In the records below, count every line that includes the word "PLYP". Provide the total alone.
#### Excerpted data
DFT results

| formula | case | theory | remark | Eth (thermochemical, 0 K) [eV] |
|---|---|---|---|---|
| gas-phase dissociative electron attachment e⁻ + GeCl2(SMe2) → GeCl2⁻ + Me2S | - | PBE0-D3(BJ)//ωB97X-D3(BJ) | not checked against measurements | -0.58 |
| Se(SiH₃)⁺ + H + 2e⁻ channel in electron ionization of gaseous SeH(SiH₃) | - | CCSD(T)//ωB97X-D3(BJ) | not checked against measurements | 12.36 |
| gas-phase dissociative electron attachment e⁻ + MoCl5(NHtBu) → MoCl4(NHtBu) + Cl⁻ | - | PBE0-D3(BJ)//ωB97X-D3(BJ) | not checked against measurements; the neutral has a lower form | -2.31 |
| dissociative electron attachment to gas-phase SnF(NH₂) forming NH₂⁻ and SnF | - | PBE0-D3(BJ)//ωB97X-D3(BJ) | not checked against measurements | 2.71 |
| electron-induced cleavage of a free NiCl₂(OH₂) molecule into neutral NiCl₂, the H₂O⁺ fragment ion and 2 outgoing electrons | - | PBE0-D3(BJ)//ωB97X-D3(BJ) | not checked against measurements | 13.14 |
| gas-phase dissociative ionization e⁻ + GaH(OEt) → GaH + OEt⁺ (rearranged) + 2 e⁻ | - | B2GP-PLYP-D3(BJ)//ωB97X-D3(BJ) | not checked against measurements | 8.70 |
| dissociative electron ionisation of an isolated MgCl molecule (products: Mg, Cl⁺, 2 e⁻) | - | PBE0-D3(BJ)//ωB97X-D3(BJ) | not checked against measurements | 16.27 |
| gas-phase dissociative ionization e⁻ + Ni(OH)(acac) → Ni(OH) + acac⁺ (rearranged) + 2 e⁻ | acac: acetylacetonato | B2GP-PLYP-D3(BJ)//ωB97X-D3(BJ) | not checked against measurements; spin-contaminated; an electronic state is unsure | 13.01 |
| SnClBr₂⁺ + Cl + 2e⁻ channel in electron ionization of gaseous SnCl₂Br₂ | - | PBE0-D3(BJ)//ωB97X-D3(BJ) | not checked against measurements | 11.82 |
| the gas-phase dissociative electron attachment e⁻ + MoO2MeCl → MoO2Cl⁻ + CH3 | - | PBE0-D3(BJ)//ωB97X-D3(BJ) | not checked against measurements; a ground state's spin is unsure | 0.47 |
| HfCl₃(PH₃)⁺ + Cl + 2e⁻ channel in electron ionization of gaseous HfCl₄(PH₃) | - | ωB97M-V//ωB97X-D3(BJ) | not checked against measurements | 11.22 |
| gas-phase dissociative ionization e⁻ + MnMe2 → MnMe⁺ + CH3 + 2 e⁻ | - | CCSD(T)//ωB97X-D3(BJ) | not checked against measurements | 9.42 |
########
Answer space
2